Your objective
Among the entries below, extract exactly the lines that run from the one with "O -2.401 11.014 33.41" through the one with "O -2.933 6.495 8.147", both ends included.

━━━ Dataset excerpts

Relaxed structures: P21/m Zn3Mo2O9(10-2) on P43212 ZnP2(001)

1 cell of Zn3Mo2O9(10-2) on 4 of ZnP2(001), with [010] along [110]; the film is strained by +3.4% and +0.4% in the plane and −2.4% along its normal. The learned potential PET-MAD placed the film on the substrate, for up to three pairs of terminations. DFT then relaxed up to 6 Å on each side of the interface, with the rest of the substrate held and the rest of the film rigid, and the same atoms of each slab alone.

The interface (20 Mo, 90 O, 64 P and 62 Zn atoms), relaxed in r2SCAN+rVV10:
236
Lattice="5.0366 5.0366 0 -10.0732 10.0732 0 0 0 51.2" pbc="T T F"
P -1.407 6.048 6.577
P 3.63 6.048 6.577
P -6.443 11.085 6.577
P -1.406 11.085 6.577
Zn -3.005 4.403 6.985
Zn 2.032 4.403 6.985
Zn -8.041 9.44 6.985
Zn -3.005 9.44 6.985
P -2.405 7.429 7.927
P 2.632 7.429 7.927
P -7.441 12.465 7.927
P -2.405 12.465 7.927
P 0.034 0.035 7.972
P -5.003 5.072 7.972
P 0.034 5.072 7.972
P -5.003 10.109 7.972
P 0.971 1.59 9.17
P -4.066 6.626 9.17
P 0.971 6.626 9.17
P -4.066 11.663 9.17
Zn -0.698 3.268 9.317
Zn -5.735 8.305 9.317
Zn -0.698 8.305 9.317
Zn -5.735 13.341 9.317
Zn -3.293 5.718 11.169
Zn 1.743 5.718 11.169
Zn -8.33 10.755 11.169
Zn -3.293 10.755 11.169
P -1.606 4.037 11.323
P 3.431 4.037 11.323
P -6.642 9.074 11.323
P -1.606 9.074 11.323
P -0.042 4.94 12.517
P -5.078 9.977 12.517
P -0.042 9.977 12.517
P -5.078 15.014 12.517
P -2.477 7.459 12.552
P 2.56 7.459 12.552
P -7.513 12.495 12.552
P -2.477 12.495 12.552
P -0.913 1.519 13.746
P -5.949 6.556 13.746
P -0.913 6.556 13.746
P -5.949 11.592 13.746
Zn 0.775 3.2 13.9
Zn -4.262 8.236 13.9
Zn 0.775 8.236 13.9
Zn -4.262 13.273 13.9
Zn -1.837 5.811 15.761
Zn 3.2 5.811 15.761
Zn -6.873 10.848 15.761
Zn -1.837 10.848 15.761
P -3.518 4.124 15.915
P 1.519 4.124 15.915
P -8.554 9.161 15.915
P -3.518 9.161 15.915
P 2.422 2.56 17.109
P -0.096 4.995 17.144
P 4.94 4.995 17.144
P -2.615 7.597 17.109
P 2.422 7.597 17.109
P -5.133 10.032 17.144
P -0.096 10.032 17.144
P -2.615 12.633 17.109
P -0.977 3.415 18.326
P -0.99 8.454 18.327
P -6.059 8.489 18.364
P -6.056 13.514 18.378
Zn 0.692 1.73 18.523
Zn -4.362 6.809 18.46
Zn 0.693 6.754 18.513
Zn -4.376 11.833 18.464
Zn -1.696 4.313 20.332
Zn -1.746 9.41 20.294
P -3.311 6.049 20.374
Zn -6.882 9.435 20.36
Zn 3.258 4.288 20.476
P -3.457 11.086 20.466
P 1.558 5.974 20.558
P -8.596 11.099 20.65
P -4.894 5.096 21.49
P -5.029 10.183 21.648
P -2.607 2.632 21.699
P -2.495 7.649 21.68
P -7.665 7.679 21.735
P -0.014 5.113 21.794
P -0.011 0.025 21.889
P 2.359 2.596 21.97
Zn -5.768 6.841 22.706
P -4.137 8.505 22.733
Zn -5.642 12.093 22.856
Zn -0.873 1.895 23.042
Zn -0.546 7.11 22.987
P 1.071 8.806 22.95
P 0.857 3.604 23.18
P -3.961 13.657 23.174
O -5.547 6.27 24.6
O 0.53 6.414 24.68
Zn -3.685 7.95 24.895
O -1.518 2.042 25.019
O -1.826 8.768 25.017
O -3.182 11.238 25.548
Zn 0.027 3.42 25.564
Mo -1.627 10.407 25.632
O -3.039 6.373 25.79
Mo 1.874 6.648 25.761
O -5.091 8.816 25.901
O -5.385 13.985 25.934
Zn -9.527 10.516 26.395
Zn 3.008 3.212 26.46
O 2.074 5.088 26.533
Zn -4.137 12.646 26.489
O 1.245 2.248 26.584
O -0.981 4.609 26.717
O -7.831 9.314 26.701
O -5.927 11.457 26.723
O 1.399 7.866 26.941
Mo -6.116 9.711 26.995
Mo -2.173 5.837 27.215
O -1.008 10.254 27.291
O -1.417 7.244 27.998
Zn 0.039 8.756 27.991
O -3.383 11.993 28.223
O -0.103 0.65 28.401
O -3.373 5.229 28.366
O 2.968 3.499 28.546
Zn 1.286 2.225 28.634
O -5.611 9.242 28.6
Mo 3.552 4.996 29.311
O 2.281 6.195 29.398
O 0.189 3.379 29.745
O -7.596 11.178 29.792
Mo -2.808 11.459 29.784
O -0.04 8.679 29.949
O -6.095 6.717 30.002
O -3.106 9.719 30.017
Zn -4.799 8.398 30.14
Zn -4.282 5.37 30.363
Zn -1.757 7.881 30.364
Zn 1.28 7.372 30.582
O -2.462 4.016 30.721
O -0.413 6.05 30.705
O -3.48 7.093 30.779
Mo -0.716 4.318 30.934
O 4.076 4.591 30.933
O -3.744 12.384 30.955
O -5.872 9.518 31.369
Mo -7.133 10.737 31.433
Zn -4.872 13.518 32.051
O 1.992 6.626 32.245
O -8.546 10.11 32.321
O -6.5 12.141 32.32
O -0.197 3.827 32.536
O -4.768 5.378 32.463
O -1.772 8.381 32.468
Zn -3.402 7.006 32.735
Mo -1.143 9.788 33.352
O -2.401 11.014 33.41
Mo 2.513 6.133 33.846
O -4.534 8.142 33.824
O -2.279 5.861 33.851
O -4.796 13.435 34.007
O -0.778 1.4 34.06
O 2.211 4.401 34.075
Zn 0.518 3.081 34.198
Zn -9.038 10.127 34.421
Zn -6.514 12.638 34.422
Zn -3.476 12.128 34.641
O -7.218 8.772 34.78
O -5.169 10.806 34.763
O -8.236 11.849 34.837
O 1.573 7.067 35.013
Mo -5.473 9.074 34.992
O -0.68 9.347 34.991
O -0.555 4.201 35.427
Mo -1.816 5.42 35.49
Zn 0.446 8.201 36.109
O -2.764 11.382 36.303
O -3.228 4.793 36.38
O -1.183 6.824 36.378
O -9.524 10.134 36.521
O -6.528 13.137 36.526
O -4.953 8.583 36.594
Zn -8.158 11.762 36.793
Mo 4.174 4.471 37.41
O 2.917 5.697 37.468
O 0.784 2.825 37.882
O -7.035 10.617 37.908
Mo -2.243 10.889 37.904
O -5.534 6.156 38.118
O 0.521 8.118 38.065
O -2.545 9.158 38.133
Zn -4.238 7.837 38.256
Zn -3.721 4.809 38.479
Zn -1.196 7.321 38.48
Zn 1.841 6.811 38.699
O -1.901 3.455 38.838
O 0.148 5.489 38.821
O -2.919 6.532 38.895
O -5.436 14.103 39.049
Mo -0.155 3.757 39.05
O -3.183 11.823 39.071
O -5.3 8.917 39.472
Mo -6.545 10.15 39.517
Zn -4.33 12.97 40.15
O 2.507 6.12 40.415
O -7.954 9.497 40.379
O -5.903 11.573 40.366
O 0.373 3.24 40.63
O -4.216 4.815 40.578
O -1.196 7.809 40.591
Zn -2.831 6.437 40.888
Mo -0.574 9.217 41.468
O -1.827 10.46 41.591
Mo 3.135 5.505 41.939
O -4.006 7.61 41.898
O -0.157 0.745 42.086
O 2.859 3.762 42.1
O -1.773 5.365 42.114
O -4.326 12.966 42.137
Zn 1.125 2.483 42.322
Zn -8.388 9.603 42.437
Zn -5.995 11.977 42.438
Zn -2.987 11.631 42.51
O -6.726 8.151 42.922
O -4.561 10.336 42.903
O -7.658 11.258 42.892
Mo -4.94 8.546 43.075
O -0.083 8.744 43.077
O 2.309 6.344 43.252
O 0.019 3.593 43.458
Mo -1.213 4.82 43.702
Zn 1.084 7.566 44.075
O -2.588 4.007 44.514
O -0.403 6.205 44.501
O -4.423 8.053 44.6

The strained slab of P21/m Zn3Mo2O9(10-2) alone (20 Mo, 90 O and 30 Zn atoms), relaxed in r2SCAN+rVV10:
140
Lattice="5.0366 5.0366 0 -10.0732 10.0732 0 0 0 33.6" pbc="T T F"
O 1.47 7.139 6.61
O -5.439 6.159 6.678
O -2.585 9.008 6.68
Zn -4.076 7.648 7.095
Mo -1.773 10.382 7.497
O -2.999 11.605 7.762
O -5.285 8.859 7.965
O -2.933 6.495 8.147
Mo 1.957 6.654 8.152
O -1.295 1.993 8.328
O 1.584 4.87 8.333
O -5.4 14.007 8.306
Zn 0.009 3.567 8.73
Zn 0.35 0.558 8.771
Zn 3.017 3.214 8.778
Zn -4.11 12.721 8.895
O 1.342 2.228 9.074
O -7.863 9.415 9.134
O -1.206 9.817 9.074
O -5.845 11.436 9.133
O 1.013 7.598 9.314
Mo -6.117 9.69 9.28
O -1.177 4.751 9.594
Mo -2.426 5.994 9.742
Zn -0.159 8.765 10.333
O -3.816 5.361 10.641
O -1.797 7.389 10.635
O -3.35 11.954 10.573
O -0.07 0.651 10.828
O 2.921 3.626 10.844
O -5.5 9.076 10.808
Zn 1.348 2.216 11.063
Mo 3.557 5.048 11.7
O 2.314 6.283 11.734
O 0.185 3.367 12.13
O -7.622 11.165 12.168
Mo -2.832 11.444 12.161
O -0.066 8.666 12.324
O -6.121 6.704 12.377
O -3.132 9.706 12.392
Zn -4.825 8.385 12.515
Zn -4.308 5.357 12.738
Zn -1.783 7.869 12.739
Zn 1.254 7.359 12.958
O -2.488 4.003 13.097
O -0.439 6.037 13.08
O -3.506 7.08 13.154
Mo -0.742 4.305 13.309
O 4.05 4.578 13.309
O -3.77 12.371 13.33
O -5.898 9.505 13.744
Mo -7.159 10.724 13.808
Zn -4.898 13.505 14.426
O 1.966 6.613 14.621
O -8.572 10.097 14.697
O -6.526 12.128 14.695
O -4.794 5.365 14.838
O -1.798 8.368 14.843
O -0.223 3.814 14.912
Zn -3.428 6.993 15.11
Mo -1.169 9.775 15.727
O -2.427 11.001 15.785
O -2.305 5.848 16.226
Mo 2.487 6.12 16.221
O -4.56 8.13 16.199
O -0.804 1.387 16.436
O 2.185 4.389 16.45
O -4.822 13.422 16.382
Zn 0.492 3.068 16.573
Zn -9.064 10.114 16.796
Zn -6.539 12.625 16.797
Zn -3.502 12.115 17.016
O -5.195 10.794 17.138
O -7.244 8.759 17.155
O -8.262 11.836 17.212
O 1.547 7.054 17.388
Mo -5.499 9.061 17.367
O -0.706 9.334 17.367
O -0.581 4.188 17.802
Mo -1.842 5.407 17.866
Zn 0.42 8.188 18.484
O -2.79 11.369 18.679
O -3.255 4.78 18.755
O -1.209 6.811 18.753
O -9.55 10.122 18.896
O -6.554 13.124 18.901
O -4.979 8.57 18.97
Zn -8.184 11.749 19.168
Mo 4.148 4.458 19.785
O 2.89 5.684 19.843
O 0.758 2.812 20.257
O -7.061 10.604 20.284
Mo -2.269 10.876 20.279
O 0.495 8.105 20.44
O -5.56 6.143 20.494
O -2.571 9.145 20.508
Zn -4.264 7.824 20.631
Zn -3.747 4.796 20.854
Zn -1.222 7.308 20.855
Zn 1.815 6.798 21.074
O -1.927 3.442 21.213
O 0.122 5.476 21.196
O -2.945 6.519 21.27
Mo -0.181 3.744 21.425
O -3.209 11.81 21.446
O -5.462 14.09 21.425
O -5.326 8.905 21.847
Mo -6.571 10.137 21.892
Zn -4.356 12.957 22.525
O -5.929 11.56 22.741
O 2.481 6.107 22.79
O -7.98 9.484 22.754
O 0.347 3.227 23.006
O -4.242 4.802 22.953
O -1.222 7.796 22.966
Zn -2.857 6.424 23.263
Mo -0.6 9.204 23.843
O -1.853 10.447 23.966
Mo 3.109 5.492 24.314
O -4.032 7.597 24.273
O -0.183 0.732 24.461
O 2.833 3.75 24.475
O -1.799 5.353 24.489
O -4.352 12.953 24.512
Zn 1.099 2.47 24.697
Zn -8.414 9.59 24.813
Zn -6.021 11.964 24.813
Zn -3.013 11.618 24.885
O -6.752 8.138 25.297
O -4.587 10.323 25.278
O -7.684 11.245 25.268
Mo -4.966 8.534 25.45
O -0.109 8.732 25.452
O 2.283 6.331 25.627
O -0.007 3.58 25.833
Mo -1.239 4.808 26.077
Zn 1.058 7.553 26.45
O -2.614 3.994 26.89
O -0.429 6.192 26.877
O -4.449 8.04 26.976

━━━━━━

Answer space
O -2.401 11.014 33.41
Mo 2.513 6.133 33.846
O -4.534 8.142 33.824
O -2.279 5.861 33.851
O -4.796 13.435 34.007
O -0.778 1.4 34.06
O 2.211 4.401 34.075
Zn 0.518 3.081 34.198
Zn -9.038 10.127 34.421
Zn -6.514 12.638 34.422
Zn -3.476 12.128 34.641
O -7.218 8.772 34.78
O -5.169 10.806 34.763
O -8.236 11.849 34.837
O 1.573 7.067 35.013
Mo -5.473 9.074 34.992
O -0.68 9.347 34.991
O -0.555 4.201 35.427
Mo -1.816 5.42 35.49
Zn 0.446 8.201 36.109
O -2.764 11.382 36.303
O -3.228 4.793 36.38
O -1.183 6.824 36.378
O -9.524 10.134 36.521
O -6.528 13.137 36.526
O -4.953 8.583 36.594
Zn -8.158 11.762 36.793
Mo 4.174 4.471 37.41
O 2.917 5.697 37.468
O 0.784 2.825 37.882
O -7.035 10.617 37.908
Mo -2.243 10.889 37.904
O -5.534 6.156 38.118
O 0.521 8.118 38.065
O -2.545 9.158 38.133
Zn -4.238 7.837 38.256
Zn -3.721 4.809 38.479
Zn -1.196 7.321 38.48
Zn 1.841 6.811 38.699
O -1.901 3.455 38.838
O 0.148 5.489 38.821
O -2.919 6.532 38.895
O -5.436 14.103 39.049
Mo -0.155 3.757 39.05
O -3.183 11.823 39.071
O -5.3 8.917 39.472
Mo -6.545 10.15 39.517
Zn -4.33 12.97 40.15
O 2.507 6.12 40.415
O -7.954 9.497 40.379
O -5.903 11.573 40.366
O 0.373 3.24 40.63
O -4.216 4.815 40.578
O -1.196 7.809 40.591
Zn -2.831 6.437 40.888
Mo -0.574 9.217 41.468
O -1.827 10.46 41.591
Mo 3.135 5.505 41.939
O -4.006 7.61 41.898
O -0.157 0.745 42.086
O 2.859 3.762 42.1
O -1.773 5.365 42.114
O -4.326 12.966 42.137
Zn 1.125 2.483 42.322
Zn -8.388 9.603 42.437
Zn -5.995 11.977 42.438
Zn -2.987 11.631 42.51
O -6.726 8.151 42.922
O -4.561 10.336 42.903
O -7.658 11.258 42.892
Mo -4.94 8.546 43.075
O -0.083 8.744 43.077
O 2.309 6.344 43.252
O 0.019 3.593 43.458
Mo -1.213 4.82 43.702
Zn 1.084 7.566 44.075
O -2.588 4.007 44.514
O -0.403 6.205 44.501
O -4.423 8.053 44.6

The strained slab of P21/m Zn3Mo2O9(10-2) alone (20 Mo, 90 O and 30 Zn atoms), relaxed in r2SCAN+rVV10:
140
Lattice="5.0366 5.0366 0 -10.0732 10.0732 0 0 0 33.6" pbc="T T F"
O 1.47 7.139 6.61
O -5.439 6.159 6.678
O -2.585 9.008 6.68
Zn -4.076 7.648 7.095
Mo -1.773 10.382 7.497
O -2.999 11.605 7.762
O -5.285 8.859 7.965
O -2.933 6.495 8.147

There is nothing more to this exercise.